What you need to do: With the line containing "Ba2CrO4Cl in Pbcm" as the start and the line containing "MgSc14B2S25 in P1" as the end, transcribe that span of the entries below exactly, including both.

Material provided:
-- -- --

# Values estimated by a neural network (not first-principles results)

Sb2S3 in P-1 (at 300 K) was studied in ML-r2SCAN+rVV10, where its LTC along the c-axis equals 0.78 W/m-K.
Within ML-r2SCAN+U, CaPb(BO3)2 in R-3 (for T = 300 K) is found to have a LTC along the c-axis of 5.6 W/m-K.
InAlCrF6 in P312 (for T = 300 K) was studied in ML-r2SCAN+U, where its LTC along the c-axis equals 0.51 W/m-K.
Within ML-DFT-r2SCAN, BaNiGeO6 in P312 (for T = 300 K) is found to have a LTC along the c-axis of 4.9 W/m-K.
Ag2FeTcO4 in P-3m1 (for T = 300 K) was studied in ML-r2SCAN+U, where its LTC along the c-axis equals 24.2 W/m-K.
Within ML-DFT-r2SCAN, Ba3O4 in Pbam (for T = 300 K) is found to have a LTC along the c-axis of 1.64 W/m-K.
Within ML-r2SCAN+U+rVV10, CsVCl3 in Pmmn (for T = 300 K) is found to have a LTC along the c-axis of 1.13 W/m-K.
Y2Te2S in Immm (for T = 300 K) was studied in ML-r2SCAN+rVV10, where its LTC along the c-axis equals 2.53 W/m-K.
Within ML-r2SCAN+rVV10, CsYTe2 in R-3m (for T = 300 K) is found to have a LTC along the c-axis of 1.99 W/m-K.
Na2Nb4O11 in Cc (for T = 300 K) was studied in ML-DFT-r2SCAN, where its LTC along the c-axis equals 1.71 W/m-K.
Within ML-r2SCAN+U, ordered KTa0.75Nb0.25O3 in R-3m (for T = 300 K) is found to have a LTC along the c-axis of 4.3 W/m-K.
Ba2CrO4Cl in Pbcm (at 300 K) was studied in ML-r2SCAN+U, where its LTC along the c-axis equals 1.42 W/m-K.
Within ML-DFT-r2SCAN, ordered Ca2Ge0.5Si0.5 in R-3m (for T = 300 K) is found to have a LTC along the c-axis of 5.0 W/m-K.
Within ML-r2SCAN+U, GaNpO4 in Imma (at 300 K) is found to have a LTC along the c-axis of 5.4 W/m-K.
MgSc14B2S25 in P1 (for T = 300 K) was studied in ML-DFT-r2SCAN, where its LTC along the c-axis equals 3.25 W/m-K.
Gd2HfO5 in Cmcm (for T = 300 K) was studied in ML-DFT-r2SCAN, where its LTC along the c-axis equals 10.0 W/m-K.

* monoclinic AgMgF5 (C2/c): ML-HSE estimated minimum direct energy gap 2.53 eV
* trigonal MgGa2Se2S2 (P-3m1): ML-r²SCAN+rVV10 estimated minimum direct energy gap 1.63 eV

ScFeCu$_2$Se$_4$ (I-42m) was studied in ML-r²SCAN and PBEsol+U, where its static dielectric constant equals 15.2.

# Properties predicted by machine learning (not simulated directly)

the In0.1875Al0.0625Ga0.75As/AlAs0.25Sb0.75 heterojunction, coherently strained to (001)-oriented InAs was studied in ML-HSE06 + SOC (remark: this method failed a lab check), where its valence band offset ΔE_v (positive if lower in the second layer) equals 0.16 eV. Al0.25Ga0.75As0.6875P0.3125/MgS on MgS0.75Te0.25(001) was studied in ML-HSE06 + SOC (remark: this method failed a lab check), where its valence band offset ΔE_v (positive if lower in the second layer) equals 2.30 eV. the Al0.5Ga0.5Sb/In0.5625Al0.4375As heterojunction, coherently strained to (110)-oriented GaSb was studied in ML-HSE06 + SOC (remark: this method failed a lab check), where its valence band offset ΔE_v (positive if lower in the second layer) equals 0.53 eV. the Al0.625Ga0.375As/Al0.25Ga0.75As0.75Sb0.25 heterojunction, coherently strained to (001)-oriented GaAs was studied in ML-HSE06 + SOC (remark: this method failed a lab check), where its valence band offset ΔE_v (positive if lower in the second layer) equals -0.63 eV. Within ML-HSE06 + SOC, the In0.4375Ga0.5625As0.6875P0.3125/Al0.375Ga0.625Sb heterojunction, coherently strained to (001)-oriented InP (remark: this method failed a lab check) is found to have a valence band offset ΔE_v (positive if lower in the second layer) of -0.73 eV. AlAs0.1875P0.8125/AlP on GaAs(110) was studied in ML-HSE06 + SOC (remark: this method failed a lab check), where its valence band offset ΔE_v (positive if lower in the second layer) equals 0.09 eV. Within ML-HSE06 + SOC, the CdSe/Hg0.3125Cd0.6875Se heterojunction, coherently strained to (001)-oriented MgSe (remark: this method failed a lab check) is found to have a valence band offset ΔE_v (positive if lower in the second layer) of -0.20 eV. AlAs0.5Sb0.5/Al0.4375Ga0.5625As on GaAs(001) was studied in ML-HSE06 + SOC (remark: this method failed a lab check), where its valence band offset ΔE_v (positive if lower in the second layer) equals 0.47 eV. In0.1875Al0.625Ga0.1875As/AlAs0.625Sb0.375 on GaAs(001) was studied in ML-HSE06 + SOC (remark: this method failed a lab check), where its valence band offset ΔE_v (positive if lower in the second layer) equals -0.43 eV. the In0.3125Ga0.6875As/InP heterojunction, coherently strained to (001)-oriented In0.125Ga0.875As was studied in ML-HSE06 + SOC (remark: this method failed a lab check), where its valence band offset ΔE_v (positive if lower in the second layer) equals 0.41 eV. Within ML-HSE06 + SOC, the Al0.625Ga0.375P/AlAs heterojunction, coherently strained to (110)-oriented Al0.9375Ga0.0625P (remark: this method failed a lab check) is found to have a valence band offset ΔE_v (positive if lower in the second layer) of -0.53 eV. the Si0.40625Ge0.59375/Ge heterojunction, coherently strained to (001)-oriented Si was studied in ML-HSE06 + SOC (remark: this method failed a lab check), where its valence band offset ΔE_v (positive if lower in the second layer) equals -0.44 eV. the GaSb/GaAs0.125Sb0.875 heterojunction, coherently strained to (001)-oriented InAs0.8125P0.1875 was studied in ML-HSE06 + SOC (remark: this method failed a lab check), where its valence band offset ΔE_v (positive if lower in the second layer) equals 0.08 eV. the Si0.25Ge0.65625Sn0.09375/Si0.5Ge0.5 heterojunction, coherently strained to (001)-oriented Si0.6875Ge0.3125 was studied in ML-HSE06 + SOC (remark: this method failed a lab check), where its valence band offset ΔE_v (positive if lower in the second layer) equals 0.51 eV. the GaSb/In0.625Ga0.375As0.6875Sb0.3125 heterojunction, coherently strained to (001)-oriented InAs was studied in ML-HSE06 + SOC (remark: this method failed a lab check), where its valence band offset ΔE_v (positive if lower in the second layer) equals 0.31 eV. Within ML-HSE06 + SOC, Al0.375Ga0.625P/AlP on In0.25Al0.75As0.25P0.75(001) (remark: this method failed a lab check) is found to have a valence band offset ΔE_v (positive if lower in the second layer) of 0.39 eV. Within ML-HSE06 + SOC, the In0.3125Ga0.6875As0.5P0.5/In0.5625Al0.4375P heterojunction, coherently strained to (001)-oriented GaAs (remark: this method failed a lab check) is found to have a valence band offset ΔE_v (positive if lower in the second layer) of 0.52 eV. the Al0.125Ga0.875As0.125Sb0.875/AlSb heterojunction, coherently strained to (001)-oriented InAs was studied in ML-HSE06 + SOC (remark: this method failed a lab check), where its valence band offset ΔE_v (positive if lower in the second layer) equals 0.34 eV. the Al0.0625Ga0.9375As/Al0.375Ga0.625As heterojunction, coherently strained to (001)-oriented AlP was studied in ML-HSE06 + SOC (remark: this method failed a lab check), where its valence band offset ΔE_v (positive if lower in the second layer) equals 0.19 eV. the GaAs0.875Sb0.125/Zn0.25Cd0.125Mg0.625Se heterojunction, coherently strained to (001)-oriented In0.25Ga0.75As was studied in ML-HSE06 + SOC (remark: this method failed a lab check), where its valence band offset ΔE_v (positive if lower in the second layer) equals 1.59 eV. Si0.9375Ge0.0625/Si0.28125Ge0.71875 on Si(001) was studied in ML-HSE06 + SOC (remark: this method failed a lab check), where its valence band offset ΔE_v (positive if lower in the second layer) equals -0.69 eV. Within ML-HSE06 + SOC, In0.5Ga0.5P0.125Sb0.875/In0.1875Al0.8125As0.25Sb0.75 on GaAs0.125Sb0.875(001) (remark: this method failed a lab check) is found to have a valence band offset ΔE_v (positive if lower in the second layer) of 0.51 eV. Zn0.25Mg0.75S0.5625Se0.4375/Zn0.8125Cd0.1875S0.1875Se0.8125 on GaAs(110) was studied in ML-HSE06 + SOC (remark: this method failed a lab check), where its valence band offset ΔE_v (positive if lower in the second layer) equals -0.86 eV. Within ML-HSE06 + SOC, the Zn0.1875Cd0.8125Se/AlSb heterojunction, coherently strained to (001)-oriented Zn0.125Cd0.875Se (remark: this method failed a lab check) is found to have a valence band offset ΔE_v (positive if lower in the second layer) of -1.23 eV. Within ML-HSE06 + SOC, the In0.625Al0.1875Ga0.1875As/In0.4375Al0.5625P0.1875Sb0.8125 heterojunction, coherently strained to (001)-oriented InP (remark: this method failed a lab check) is found to have a valence band offset ΔE_v (positive if lower in the second layer) of -0.67 eV. the In0.5Ga0.5As/In0.1875Al0.8125As0.3125Sb0.6875 heterojunction, coherently strained to (001)-oriented InP was studied in ML-HSE06 + SOC (remark: this method failed a lab check), where its valence band offset ΔE_v (positive if lower in the second layer) equals -0.32 eV. the In0.25Al0.75N/Mg0.0625Zn0.9375O heterojunction, coherently strained to (0001)-oriented GaN was studied in ML-HSE06 + SOC (remark: this method failed a lab check), where its valence band offset ΔE_v (positive if lower in the second layer) equals -0.23 eV. the ZnS0.3125Te0.6875/Al0.375Ga0.625As0.8125P0.125Sb0.0625 heterojunction, coherently strained to (001)-oriented In0.5Al0.5As was studied in ML-HSE06 + SOC (remark: this method failed a lab check), where its valence band offset ΔE_v (positive if lower in the second layer) equals -0.26 eV. Within ML-HSE06 + SOC, the Ge/Si0.15625Ge0.84375 heterojunction, coherently strained to (001)-oriented GaAs (remark: this method failed a lab check) is found to have a valence band offset ΔE_v (positive if lower in the second layer) of 0.12 eV. the Al0.75Ga0.25As0.0625Sb0.9375/In0.1875Al0.8125As0.8125Sb0.1875 heterojunction, coherently strained to (001)-oriented InP was studied in ML-HSE06 + SOC (remark: this method failed a lab check), where its valence band offset ΔE_v (positive if lower in the second layer) equals 0.72 eV. In0.0625Ga0.9375As/Si0.40625Ge0.59375 on Si0.75Ge0.25(001) was studied in ML-HSE06 + SOC (remark: this method failed a lab check), where its valence band offset ΔE_v (positive if lower in the second layer) equals -0.09 eV. Within ML-HSE06 + SOC, the Si0.09375Ge0.90625/Si0.6875Ge0.3125 heterojunction, coherently strained to (110)-oriented Si0.5Ge0.5 (remark: this method failed a lab check) is found to have a valence band offset ΔE_v (positive if lower in the second layer) of 0.55 eV.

Machine-learning estimates:

We ran ML-r2SCAN+rVV10 on cubic KZnF₃(100) covered by cubic LiBr(100) (remark: this method failed a lab check) and found that its work of separation is 0.7 J/m².

We ran ML-r2SCAN+rVV10 with HSE06 band edges on an Y-for-Ga substitution in cubic ordered Ga₀.₇₅Al₀.₂₅Sb (P-43m) (optimal growth conditions for forming the defect) (remark: further charges may be stable) and found that its formation energy with Fermi level in mid gap is 2.3 eV.

When tetragonal MgIn₂F₄ (I4/mmm) is calculated with ML-DFT-r2SCAN, the mean linear thermal expansion at 300 K is 28 ppm/K.

We ran ML-r2SCAN+rVV10 on the 1L-ZrSe₂/Ag(111) interface and found that its unrelaxed work of separation is 0.8 J/m².

We ran ML-DFT-r2SCAN on an isolated In solute atom in cubic Fe (elemental iron) (I-43m) and found that its heat of solution from its element is 1.0 eV.

When the monoclinic La₂SO₆(110) surface (P2₁/c) is calculated with ML-DFT-r2SCAN, the ionization potential is 6.3 eV.

When monoclinic K₃Mg₂SbS₆ (C2/m) is calculated with ML-DFT-r2SCAN, the predicted band gap is 1.4 eV.

When amorphous Si81Ni19 oxynitride with 18% N is calculated with ML-r2SCAN+rVV10 (remark: a learned potential made the glass), the formation energy is -2.4 eV/atom.

We ran ML-DFT-r2SCAN on LaGa3As3P2 (Cm) and found that its bulk modulus is 67 GPa.

When Pbcn AlTaO4(010) on P212121 Ag2SiS3(001) is calculated with ML-r2SCAN+rVV10 with HSE06 band edges, the valence offset (film less substrate) is -1.8 eV.

When monoclinic CaAl₂₀Cu₄AgRh₂ (Cm) is calculated with ML-DFT-r2SCAN, the plasma frequency is 4.0 eV.

When tetragonal Rb₂SeI₂Br₄ (I4/m) is calculated with ML-DFT-HSE06, the predicted band gap is 1.9 eV.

| Crystal | Space group | Case | Method | Remark | Result |
|---|---|---|---|---|---|
| TiZr5N4 | C2/m | (10-2) surface | ML-RPBE | - | adsorption energy of CO by RPBE -3.37 eV |
| Cu12Nb7Sr6Ge10S3 | P-4m2, no. 115 | - | ML-DFT (r2SCAN) | - | predicted band gap 0.00 eV |
| PtKB6 | P-1, no. 2 | - | ML-DD-r2SCANH | - | predicted band gap 0.96 eV |
| NbMgO3(100) | P21/c, no. 14 | - | ML-DFT (r2SCAN) | - | ionization potential 3.33 eV |
| monolayer SnSe2 on CoSi2(110) | - | - | ML-r2SCAN+rVV10 with HSE06 band edges | this method failed a lab check | electron barrier 0.29 eV |
| Al2ZnPt8 | P-1, no. 2 | neutral Al vacancy defect, in the aluminum-rich limit | ML-DFT (r2SCAN) | - | defect formation energy 3.35 eV |
| BeAcCeN3 | P-1, no. 2 | - | ML-r2SCANh | - | electronic permittivity 7.87 |
| Sn8HgIr9Sb2 | P-3m1, no. 164 | - | ML-DFT (r2SCAN) | - | bulk modulus 127 GPa |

Learned estimates of DFT results for materials that may not exist (not calculations).

ML-DFT (r2SCAN) gives spinel Hf3N4 (300 K) a lattice contribution to thermal conductivity in the isotopically pure limit of 12.8 W/(m K). ML-r2SCAN+rVV10 gives N18 Na3 Sr7 Ta3 Ti3 V2 (#129) a mean κ_lat at 300 K with no phonon–isotope scattering (r2SCAN phonon BTE) of 5.0 W/(m K). ML-r2SCAN+rVV10 gives ordered Ga0.5Al0.5P (#156) (300 K) a lattice contribution to thermal conductivity in the isotopically pure limit of 66 W/(m K). ML-DFT (r2SCAN) predicts that BaPr2ZnS5 (I4/mcm) has a mean κ_lat at 300 K with no phonon–isotope scattering (r2SCAN phonon BTE) of 1.38 W/(m K). ML-r2SCAN+rVV10 gives ordered BaSe0.2S0.8 (#71) (temperature: 300) a mean κ_lat at 300 K with no phonon–isotope scattering (r2SCAN phonon BTE) of 5.1 W/(m K). ML-r2SCAN+rVV10 predicts that Al2 In4 S9 (#165) has a mean κ_lat at 300 K with no phonon–isotope scattering (r2SCAN phonon BTE) of 2.98 W/(m K). ML-DFT (r2SCAN) gives SrCaB12Se8N8 (C2) (temperature: 300) a mean κ_lat at 300 K with no phonon–isotope scattering (r2SCAN phonon BTE) of 7.9 W/(m K). ML-r2SCAN+rVV10 gives Bi1 Li2 Tl1 (#225) (300 K) a lattice contribution to thermal conductivity in the isotopically pure limit of 1.42 W/(m K).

1. Pd with Hf in solid solution (550 K): ML-r2SCAN meta-GGA free energy of solute segregation to grain boundaries -0.02 eV
2. K in Ni at 500 K: ML-r2SCAN meta-GGA free energy of solute segregation to grain boundaries -2.02 eV
3. Mg in hcp Co at 600 K: ML-r2SCAN meta-GGA free energy of solute segregation to grain boundaries -0.46 eV
4. In in Ni at 650 K: ML-r2SCAN meta-GGA free energy of solute segregation to grain boundaries -0.73 eV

-- -- --

Written response:
Ba2CrO4Cl in Pbcm (at 300 K) was studied in ML-r2SCAN+U, where its LTC along the c-axis equals 1.42 W/m-K.
Within ML-DFT-r2SCAN, ordered Ca2Ge0.5Si0.5 in R-3m (for T = 300 K) is found to have a LTC along the c-axis of 5.0 W/m-K.
Within ML-r2SCAN+U, GaNpO4 in Imma (at 300 K) is found to have a LTC along the c-axis of 5.4 W/m-K.
MgSc14B2S25 in P1 (for T = 300 K) was studied in ML-DFT-r2SCAN, where its LTC along the c-axis equals 3.25 W/m-K.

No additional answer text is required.